For this exercise, copy each line of the records that contains the word "surface".

**Supplied data**
════════════════

Estimates, from a fitted model

Columns: ML-estimated linear thermal expansion coefficient [10⁻⁶/K]; ML-estimated formation enthalpy [eV/atom]
Ba3Y2O5H2, 12.2 -2.77
C2/c BaPdS6Te2, 15.6 -0.58
Cr1.36Ga0.64O3, 7.3 -2.37
Pb0.41Ca0.001C1.589O3, 23.3 -1.31
CsNaGeO3, 19.8 -2.06
K3Bi2Br9, 32.9 -1.29
Ga2MgO6Os, 6.7 -2.00
EuMn, 22.8 -0.04
Na0.99Fe0.22Ni0.78O2, 12.8 -1.53
KNZn, 19.1 -0.19
B2Ir, 6.9 -0.17
SnN, 10.7 0.06
AgBiO8S2, 13.0 -1.34
AlMo6N4Si, 7.6 -0.51
Sc1.97Gd0.03O3, 8.6 -3.97
Pd0.6Pt0.4, 10.4 -0.02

Co2Pd5PbTeP in I4mm, (114) surface by ML-r2SCAN => E_surf 0.93 J m⁻²
(1 1 2)-oriented orthorhombic ordered Ti₂Si₀.₈₇₅Ge₀.₁₂₅Au₅ surface in Pmmm by ML-r2SCAN => E_surf 1.22 J m⁻²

A fitted model's guesses for materials that may not exist (not simulated directly).

When LaCrAl11 (space group C2/m) is calculated with ML-r2SCAN, the Poisson ratio is 0.25. When La3Mg3Nb8Ga6Ni7 (space group P-3m1) is calculated with ML-r2SCAN, the Poisson ratio is 0.29. When YVSe2Te2 (space group P-1) is calculated with ML-r2SCAN+rVV10, the Poisson ratio is 0.28. When YTe4Mo6S4 (space group R-3) is calculated with ML-r2SCAN, the Poisson ratio is 0.29. We ran ML-r2SCAN on Y2FeRh2 (space group C2) and found that its Poisson ratio is 0.37. When Ta2Be7Ni8B3 (space group Amm2) is calculated with ML-r2SCAN, the Poisson ratio is 0.27. We ran ML-r2SCAN on AgHfO(AsO4) (space group C2/c) and found that its Poisson ratio is 0.33. When BeGe2Se3 (space group Immm) is calculated with ML-r2SCAN+rVV10, the Poisson ratio is 0.24. When Sr6Bi3O (space group Cmc2_1) is calculated with ML-r2SCAN+rVV10, the Poisson ratio is 0.33. When Sr3MgPd (space group Cm) is calculated with ML-r2SCAN, the Poisson ratio is 0.30. We ran ML-r2SCAN on Sr3RuO5 (space group P6_3/mmc) and found that its Poisson ratio is 0.31. We ran ML-r2SCAN on Gd3Pd4Si4 (space group Immm) and found that its Poisson ratio is 0.30.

ML-DFT-PBEsol gives Pt5PdP in P4/mmm, no. 123 a ΔHf of -0.25 eV atom⁻¹.
ML-DFT-r2SCAN gives the cobalt–manganese anti-site defect pair in Co13Mn8Sb8 in R3m, no. 160 (charge: 0) a defect formation energy E_form of a closely spaced antisite pair of 0.21 eV.
ML-PBEsol+U, on the structure from r²SCAN+U gives NbTi2InO8 in Amm2, no. 38 an ion-clamped dielectric constant of 6.37.
ML-DFT-r2SCAN gives a Ga2Pt2Sm(011) slab in Fddd, no. 70 a WF of 3.71 eV.
ML-HSE06 + spin-orbit coupling predicts that the In0.5625Al0.125Ga0.3125P/In0.6875Al0.0625Ga0.25P heterojunction on GaAs(001) (remark: this method failed a lab check) has a conduction band offset (In0.6875Al0.0625Ga0.25P relative to In0.5625Al0.125Ga0.3125P) of -0.16 eV.
an ML model of a dielectric-dependent hybrid + spin-orbit coupling predicts that β-Al0.75In0.5Ga0.75O3/β-Al0.25In0.5Ga1.25O3 on β-Ga2O3(−201) (remark: this method failed a lab check) has a valence band offset (β-Al0.75In0.5Ga0.75O3 relative to β-Al0.25In0.5Ga1.25O3) of -0.09 eV.
ML-DFT-r2SCAN gives Ru2PdIr2HgCu10O14 in Cm, no. 8 a rigidity modulus of 31.8 GPa.
an ML model of a dielectric-dependent hybrid + spin-orbit coupling predicts that the BaSnO3/PbHf0.75Ti0.25O3 heterojunction on Ca0.5Pb0.5HfO3(001) (remark: this method failed a lab check) has a valence band offset (BaSnO3 relative to PbHf0.75Ti0.25O3) of -1.50 eV.
ML-r²SCAN+rVV10 predicts that amorphous ZrScON (34.6 at.% Zr, 4.3 at.% Sc, 32.4 at.% O and 28.7 at.% N) (remark: a learned potential made the glass) has a dens. of 5.42 g/cm3.
ML-r²SCAN+D4 gives AlCuSrSe3 in P-1, no. 2 an average LTC at 300 K excluding isotope scattering, from r2SCAN Boltzmann transport calculations of 1.21 W m-1 K-1.
ML-r²SCAN+rVV10 predicts that a Re (0001) coating on BaO-ended BaZrO3 (001) (remark: this method failed a lab check) has an ideal work of separation (W_sep) of 0.86 J m-2.
ML-DFT-r2SCAN predicts that VTi2ScC4 in P63/mmc, no. 194 has a bulk modulus K of 241 GPa.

Estimates from a network trained on simulations for known or invented materials (not calculations):

Calculations on I_Se in GeAsSe in Pnna with ML-r2SCAN+rVV10 with HSE06 band edges (remark: further charges may be stable) yield a transition level above valence band (0/-1) of 1.65 eV.
With ML-HSE06 + spin-orbit coupling, we obtain for the junction between AlGaSb (25% Al) and In0.5Al0.5As0.4375Sb0.5625, (001) orientation, at the in-plane lattice constant of GaSb (remark: this method failed a lab check) a hole barrier from the first layer into the second of 0.33 eV.
With ML-r2SCAN, we obtain for Pb dissolved in Ag at 450 K a free energy of segregation to grain boundaries of -0.33 eV.
Calculations on a Ti3PtH3(211) slab in Pm-3n with ML-r2SCAN yield a work function of 3.79 eV.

Estimates, from a fitted model

Columns: ML-estimated band gap energy [eV]; ML-estimated Young's modulus [GPa]; ML-estimated thermal conductivity [W/(m K)]; ML-estimated Debye temperature [K]; ML-estimated melting point [K]
Ga0.9As1.1Se0.15 = 1.3 96 5.1 310 1300
Ga₅Cd₄KS₁₂ = 2.9 49.7 1.7 240 1200
V₃Sr₂S₅O₁₈ = 2.4 65 1.9 380 1000
AgIn0.7Zn0.3Se2 = 1.3 42.2 0.64 180 1200
In₂Er₃N₅ = 2.2 246 5.0 440 2000
Y3CuSiS7 (P63) = 2.6 95 1.2 340 1500
BiSr₃O = 0.9 80 2.5 240 1800
Pb₀.₉₄Si₀.₀₆Se = 0.28 65 1.4 170 1300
Learned estimates of DFT results for real and hypothetical materials (not calculations)

## Sr3Au2Nb9 intermetallic (Immm)
ML-r2SCAN results
formation energy per atom: 0.05 eV atom⁻¹

## beryllium hafnium oxide Be2HfO4 (I4_1/a), (110) surface plane
ML-r2SCAN+U results
ionization energy: 7.03 eV

## BeSnP2 (I-42d), Al on Be's site
ML-HSE06 results
remark: further charges may be stable
(+/0) charge transition level above the VBM: 1.61 eV

## CsScP2Se2S5 (C2)
ML-r2SCANh results
predicted E_g: 2.74 eV

## a-In2O3-Ga2O3-SnO2 (19.1 mol% Ga2O3 and 18.2 mol% SnO2, balance In2O3)
ML-r2SCAN results
remark: a learned potential made the glass
total dielectric constant (electronic + ionic): 15.3

## AgIn3Sb2Te2 (P-4m2), Co(i) defect
an ML model of the study of a defect (r2SCAN+rVV10, against HSE06's band edges) results
remark: further charges may be stable
E_form (mid-gap Fermi level, growth conditions favoring the defect): 1.91 eV

## Mg2AgAu3 (P4/mmm)
ML-r2SCAN results
plasma frequency ω_p: 7.96 eV

## Cr79P14Si7 amorphous alloy
ML-r2SCAN results
remark: a learned potential made the glass; the modulus is about 15% above a fully relaxed glass's
Young's modulus of elasticity: 144 GPa

## β-Ga1.75In0.25O3/β-In0.5Al0.5GaO3 heterojunction (substrate: β-Al1.25Ga0.75O3(001))
an ML model of a dielectric-dependent hybrid + spin-orbit coupling results
remark: this method failed a lab check
valence band discontinuity ΔE_v (positive if higher in β-In0.25Ga1.75O3): -0.26 eV

## YFeGeO5 (C2/c)
ML-r2SCAN results
formation energy per atom: -2.44 eV atom⁻¹

## AgHF2 (silver bifluoride) (Pa-3), (110) surface plane, from the bulk band edges
ML-HSE06 results
ionization energy: 7.93 eV

## TlSrO2 (Cmcm)
ML-r2SCAN+rVV10 results
bulk modulus B_0: 75 GPa

## tantalum aluminum boride Ta2AlB2 (P4/mbm)
ML-r2SCAN results
plasma frequency ω_p: 4.56 eV

## zirconium carbide contact on silicon(001)
ML-r2SCAN with HSE06 band edges results
remark: this method failed a lab check
Schottky barrier height for electrons: 0.34 eV

## Fe3Co5 (Cmmm), (041) surface
ML-r2SCAN results
surface energy σ: 2.81 J/m^2

## NbTcCl5F4 (P-1)
ML-r2SCAN+rVV10 results
hole effective mass: 12.7 m0

## palladium silver ruthenium phosphide PdAg2RuP4 (P-6m2)
ML-r2SCAN results
formation energy per atom: -0.19 eV atom⁻¹

## potassium niobate/BiAlO3 heterojunction (substrate: KTaO3(001))
an ML model of a dielectric-dependent hybrid + spin-orbit coupling results
remark: this method failed a lab check
valence band discontinuity ΔE_v (positive if higher in KNbO3): -0.42 eV

## CaMn2N2 (I4/mmm)
ML-HSE06 results
electronic contribution to the dielectric constant: 9.3

## amorphous Zn57Sn23Mg20 oxide
ML-r2SCAN+rVV10 results
remark: a learned potential made the glass
mass density: 5.51 g/cm3

## ordered MgI1.5Br0.5 (C2/m), Br(i) defect
ML-r2SCAN+rVV10 with HSE06 band edges results
remark: further charges may be stable
(+/0) charge transition level above the VBM: 1.51 eV

## CaGa2Se4 (calcium selenogallate) (P-3m1)
ML-r2SCAN+rVV10 results
hole effective mass: 1.50 m0

## strontium zinc oxide Sr2ZnO3 (C2/c), Eu(Sr) defect
ML-r2SCAN with HSE06 band edges results
remark: further charges may be stable
(+/0) charge transition level above the VBM: 2.64 eV

## thallium rhodium bromide Tl3Rh2Br9 (P6_3/mmc)
ML-r2SCAN+rVV10 results
remark: without LO-TO splitting
ω_max(Γ): 256 cm⁻¹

Surrogate-model predictions for real and hypothetical materials:

* CoMo3Zr2 [P63/mmc, hexagonal]: ML-DFT-r2SCAN bulk elastic modulus 183 GPa
* amorphous Si0.75Zr0.15P0.1O2.05: ML-r2SCAN+rVV10 (remark: a learned potential made the glass) mass per unit volume 2.61 g/cm³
Approximate values from a learned model (not calculations):

Formula, Symmetry, Method, Interband contribution to ε_2 at 1.5 eV
tetragonal Ir6MnGa, P4/mmm, ML-r2SCAN meta-GGA, 44.8
monoclinic CuNb2S6, C2/m, ML-r2SCAN+rVV10, 6.4
monoclinic Ag2Pd8Te, C2/m, ML-r2SCAN meta-GGA, 28.1
hexagonal VFrTe3, P6_3mc, ML-r2SCAN+rVV10, 7.0
hexagonal Ta2AuCa3Mg3, P-62m, ML-r2SCAN meta-GGA, 25.7
tetragonal PdNi2Ho2, P4/mbm, ML-r2SCAN meta-GGA, 27.6
Ba16Cu32Sn21Ge8Se3, R3m, ML-r2SCAN meta-GGA, 14.6
tetragonal Fe2MgY, P4/nmm, ML-r2SCAN meta-GGA, 22.8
Y₂Ga₂Sn₂N (I4/mmm); ML-r²SCAN; average interband ε₂ between 800 and 2500 nm: 37
ordered BaSe₀.₅S₀.₅(110) surface (I4₁/amd); ML-r2SCAN+rVV10; isotropic surface stress f (tensile positive): 0.5 N/m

════════════════

**Response area**
Co2Pd5PbTeP in I4mm, (114) surface by ML-r2SCAN => E_surf 0.93 J m⁻²
(1 1 2)-oriented orthorhombic ordered Ti₂Si₀.₈₇₅Ge₀.₁₂₅Au₅ surface in Pmmm by ML-r2SCAN => E_surf 1.22 J m⁻²
## beryllium hafnium oxide Be2HfO4 (I4_1/a), (110) surface plane
## AgHF2 (silver bifluoride) (Pa-3), (110) surface plane, from the bulk band edges
## Fe3Co5 (Cmmm), (041) surface
surface energy σ: 2.81 J/m^2
ordered BaSe₀.₅S₀.₅(110) surface (I4₁/amd); ML-r2SCAN+rVV10; isotropic surface stress f (tensile positive): 0.5 N/m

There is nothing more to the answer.